WORK TASK: Every record must come back exactly as given.
[THE DATA — start]
| compound | symmetry | method | result |
|---|---|---|---|
| Na4PrPu3S8 | R-3m | r²SCAN | shortest Pu–S bond length 2.81 angstrom; shortest Pr–S bond length 2.86 angstrom; shortest Na–S bond length 2.92 angstrom |
| Li2BaSiO4 | P63cm | r²SCAN | incompressibility 82 GPa |
| Mg2RuIn | Immm | r²SCAN | plasma frequency 4.05 eV; root mean square (RMS) electron velocity on the Fermi surface 6.68 ×10⁵ m/s; electrical resistivity times electron MFP 20.2 ×10⁻¹⁶ Ω m²; ħω_p,min 2.72 eV; ħω_p (max) 5.13 eV; product of bulk resistivity and mean free path (ρ0λ) along the optimal axis 12.5 ×10⁻¹⁶ Ω m² |
| monoclinic Tl2BiScS4 | P2/m | r²SCAN shifted to the HSE06 gap + SOC | zero-frequency electronic refractive index 3.34; electronic dielectric constant 11.1; refractive index at 589 nm 3.98; Δn(λ → ∞) 0.130; refractive-index anisotropy at 589 nm 0.358; direct absorption onset at α = 1 μm⁻¹ 1.32 eV |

Calculated properties

Crystal  Space group  Theory  Theoretical bandgap energy [eV]
MnRh2Al  Fm-3m  optB86b-vdW  0.00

{"compound": "tetragonal Ba₂Y₂Ge₂O", "space_group": "#139", "method": "r2SCAN", "theoretical band-gap energy [eV]": 0.00}
{"compound": "HfInSn", "space_group": "Cmcm", "method": "BEEF-vdW", "remark": "doubtful: it includes the strain energy of another functional's geometry", "heat of formation [eV per atom]": -0.12}
{"compound": "cubic YReNi₄", "space_group": "#216", "method": "r2SCAN", "theoretical band-gap energy [eV]": 0.00}
{"compound": "Ta3Cr5", "space_group": "Cmmm", "method": "OFR2", "cell volume per atom [Å³/atom]": 13.6}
Computed values

Within rev-vdW-DF2, the O-transfer step from adsorbed MoOI to the Mo(110) surface, MoOI* → MoI* + O* is found to have a dTS(Mo-O), breaking bond of 2.80 angstrom, a transition-state imaginary-mode wavenumber with immobile slab atoms, sign dropped of 29 1/cm, a Q_ads^TS (Bader, net) of -1.32 e and a ΔZPE‡ (forward) of -0.01 eV.
Within rev-vdW-DF2, the decomposition of MoOCl2* into MoCl2* and O* over the Mo/Si-terminated (110) facet of MoSi2 in its tetragonal phase is found to have a dTS(Mo-O), breaking bond of 2.69 angstrom, a transition-state imaginary-mode wavenumber with immobile slab atoms, sign dropped of 72 1/cm, a Q_ads^TS (Bader, net) of -1.93 e and a ΔZPE‡ (forward) of -0.03 eV.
DFT results

DFT-r2SCAN run on L10 AuCu in P4/mmm, Ag substituting for Au, 12.5% Ag finished: change in volume per atom = -0.105 %
DFT-r2SCAN run on Ca2PdIn in P4/mmm, lead incorporated on the indium sublattice, 1 in 8 finished: change in volume per atom = 0.293 %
We ran DFT-PBE on GeSiCSn (112̄0) in P3m1 (slab thickness = 5.6 Å) and found that its work function is 4.88 eV.
We ran DFT-PBEsol on a neutral Si vacancy (site 1 of 2) in GeSi2N4 in Cc (28-atom cell) and found that its M_tot per cell is 4 Bohr magnetons.
We ran PBE+D3(BJ) on BiSbSeTe2 in R3m and found that its average volume per atom is 30.5 Å³ per atom.
When the (101̄0) surface of zinc telluride (ZnTe) in P6₃mc (slab thickness = 5.0 Å) is calculated with DFT-PBEsol, the specific surface energy is 0.56 J m⁻². As measured, ZnTe (F-43m) has a surface energy of 0.56 J/m² ((110) face, fracture energy, fracture experiments).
When a substitutional Si impurity at the Ga site paired with the O self-interstitial in monoclinic Ga2O3 (charge 0, spin 1/2, on the Ga site with 4 O at a mean 1.84 Å, about C1 symmetry, nucleus: Ga with 6 O at 1.93 to 2.12 Å, 2.6 Å from the atom with the most spin) is calculated with PBEsol on HSE06 geometries (remark: this charge is never the stable one), the nuclear quadrupole coupling constant (NQCC) of gallium-69 is -14.5 MHz and the net unpaired spin inside the atomic Voronoi polyhedron is -0.002 electrons.

We ran DD-PBE0 on HSE06 geometries on Fe on Ga's site in wurtzite GaN in P63mc (charge -1, spin 2, about Cs symmetry, nucleus: Ga with 4 N at 1.91 to 1.97 Å, 3.18 Å from the atom with the most spin, mean of 2 alike) and found that its nuclear quadrupole coupling constant (NQCC) of gallium-69 is -13.5 MHz and its net unpaired spin inside the atomic Voronoi polyhedron is 0.004 electrons.

We ran HSE06 on Al on Ga's site next to interstitial F in InGaZnO4 in P2/m (Ga and Zn ordered in rows, charge 0, spin 1/2, about C1 symmetry, nucleus: Ga with 4 O at 1.83 to 1.87 Å, 1.83 Å from the atom with the most spin) and found that its nuclear quadrupole coupling constant (NQCC) of gallium-69 is -16.2 MHz, its asymmetry parameter of the electric-field-gradient (EFG) tensor is 0.55, its net unpaired spin inside the atomic Voronoi polyhedron is -0.009 electrons, its PAW-sphere s spin population of the atom is -0.005 electrons, its local p-channel spin population (PAW-sphere projection) is -0.009 electrons and its d-orbital spin population in the atom's PAW sphere is 0.002 electrons.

First-principles data

4H-carborundum, substitutional fluorine on the carbon site neighboring a missing carbon atom, 4H polytype, charge 0, spin 1/2, on the quasi-cubic site of C and the quasi-cubic site of C, about C1 symmetry, nucleus: C with 4 Si at 1.86 to 1.89 Å, 1.86 Å from the atom with the most spin by r²SCAN on HSE06 geometries (remark: in a test radical the isotropic part was over 25% off the all-electron value) → isotropic ¹³C hyperfine coupling constant 7.05 MHz, ¹³C anisotropic hyperfine parameter b (A∥ = a + 2b) 3.21 MHz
[THE DATA — finish]
EXPECTED ANSWER:
| compound | symmetry | method | result |
|---|---|---|---|
| Na4PrPu3S8 | R-3m | r²SCAN | shortest Pu–S bond length 2.81 angstrom; shortest Pr–S bond length 2.86 angstrom; shortest Na–S bond length 2.92 angstrom |
| Li2BaSiO4 | P63cm | r²SCAN | incompressibility 82 GPa |
| Mg2RuIn | Immm | r²SCAN | plasma frequency 4.05 eV; root mean square (RMS) electron velocity on the Fermi surface 6.68 ×10⁵ m/s; electrical resistivity times electron MFP 20.2 ×10⁻¹⁶ Ω m²; ħω_p,min 2.72 eV; ħω_p (max) 5.13 eV; product of bulk resistivity and mean free path (ρ0λ) along the optimal axis 12.5 ×10⁻¹⁶ Ω m² |
| monoclinic Tl2BiScS4 | P2/m | r²SCAN shifted to the HSE06 gap + SOC | zero-frequency electronic refractive index 3.34; electronic dielectric constant 11.1; refractive index at 589 nm 3.98; Δn(λ → ∞) 0.130; refractive-index anisotropy at 589 nm 0.358; direct absorption onset at α = 1 μm⁻¹ 1.32 eV |

Calculated properties

Crystal  Space group  Theory  Theoretical bandgap energy [eV]
MnRh2Al  Fm-3m  optB86b-vdW  0.00

{"compound": "tetragonal Ba₂Y₂Ge₂O", "space_group": "#139", "method": "r2SCAN", "theoretical band-gap energy [eV]": 0.00}
{"compound": "HfInSn", "space_group": "Cmcm", "method": "BEEF-vdW", "remark": "doubtful: it includes the strain energy of another functional's geometry", "heat of formation [eV per atom]": -0.12}
{"compound": "cubic YReNi₄", "space_group": "#216", "method": "r2SCAN", "theoretical band-gap energy [eV]": 0.00}
{"compound": "Ta3Cr5", "space_group": "Cmmm", "method": "OFR2", "cell volume per atom [Å³/atom]": 13.6}
Computed values

Within rev-vdW-DF2, the O-transfer step from adsorbed MoOI to the Mo(110) surface, MoOI* → MoI* + O* is found to have a dTS(Mo-O), breaking bond of 2.80 angstrom, a transition-state imaginary-mode wavenumber with immobile slab atoms, sign dropped of 29 1/cm, a Q_ads^TS (Bader, net) of -1.32 e and a ΔZPE‡ (forward) of -0.01 eV.
Within rev-vdW-DF2, the decomposition of MoOCl2* into MoCl2* and O* over the Mo/Si-terminated (110) facet of MoSi2 in its tetragonal phase is found to have a dTS(Mo-O), breaking bond of 2.69 angstrom, a transition-state imaginary-mode wavenumber with immobile slab atoms, sign dropped of 72 1/cm, a Q_ads^TS (Bader, net) of -1.93 e and a ΔZPE‡ (forward) of -0.03 eV.
DFT results

DFT-r2SCAN run on L10 AuCu in P4/mmm, Ag substituting for Au, 12.5% Ag finished: change in volume per atom = -0.105 %
DFT-r2SCAN run on Ca2PdIn in P4/mmm, lead incorporated on the indium sublattice, 1 in 8 finished: change in volume per atom = 0.293 %
We ran DFT-PBE on GeSiCSn (112̄0) in P3m1 (slab thickness = 5.6 Å) and found that its work function is 4.88 eV.
We ran DFT-PBEsol on a neutral Si vacancy (site 1 of 2) in GeSi2N4 in Cc (28-atom cell) and found that its M_tot per cell is 4 Bohr magnetons.
We ran PBE+D3(BJ) on BiSbSeTe2 in R3m and found that its average volume per atom is 30.5 Å³ per atom.
When the (101̄0) surface of zinc telluride (ZnTe) in P6₃mc (slab thickness = 5.0 Å) is calculated with DFT-PBEsol, the specific surface energy is 0.56 J m⁻². As measured, ZnTe (F-43m) has a surface energy of 0.56 J/m² ((110) face, fracture energy, fracture experiments).
When a substitutional Si impurity at the Ga site paired with the O self-interstitial in monoclinic Ga2O3 (charge 0, spin 1/2, on the Ga site with 4 O at a mean 1.84 Å, about C1 symmetry, nucleus: Ga with 6 O at 1.93 to 2.12 Å, 2.6 Å from the atom with the most spin) is calculated with PBEsol on HSE06 geometries (remark: this charge is never the stable one), the nuclear quadrupole coupling constant (NQCC) of gallium-69 is -14.5 MHz and the net unpaired spin inside the atomic Voronoi polyhedron is -0.002 electrons.

We ran DD-PBE0 on HSE06 geometries on Fe on Ga's site in wurtzite GaN in P63mc (charge -1, spin 2, about Cs symmetry, nucleus: Ga with 4 N at 1.91 to 1.97 Å, 3.18 Å from the atom with the most spin, mean of 2 alike) and found that its nuclear quadrupole coupling constant (NQCC) of gallium-69 is -13.5 MHz and its net unpaired spin inside the atomic Voronoi polyhedron is 0.004 electrons.

We ran HSE06 on Al on Ga's site next to interstitial F in InGaZnO4 in P2/m (Ga and Zn ordered in rows, charge 0, spin 1/2, about C1 symmetry, nucleus: Ga with 4 O at 1.83 to 1.87 Å, 1.83 Å from the atom with the most spin) and found that its nuclear quadrupole coupling constant (NQCC) of gallium-69 is -16.2 MHz, its asymmetry parameter of the electric-field-gradient (EFG) tensor is 0.55, its net unpaired spin inside the atomic Voronoi polyhedron is -0.009 electrons, its PAW-sphere s spin population of the atom is -0.005 electrons, its local p-channel spin population (PAW-sphere projection) is -0.009 electrons and its d-orbital spin population in the atom's PAW sphere is 0.002 electrons.

First-principles data

4H-carborundum, substitutional fluorine on the carbon site neighboring a missing carbon atom, 4H polytype, charge 0, spin 1/2, on the quasi-cubic site of C and the quasi-cubic site of C, about C1 symmetry, nucleus: C with 4 Si at 1.86 to 1.89 Å, 1.86 Å from the atom with the most spin by r²SCAN on HSE06 geometries (remark: in a test radical the isotropic part was over 25% off the all-electron value) → isotropic ¹³C hyperfine coupling constant 7.05 MHz, ¹³C anisotropic hyperfine parameter b (A∥ = a + 2b) 3.21 MHz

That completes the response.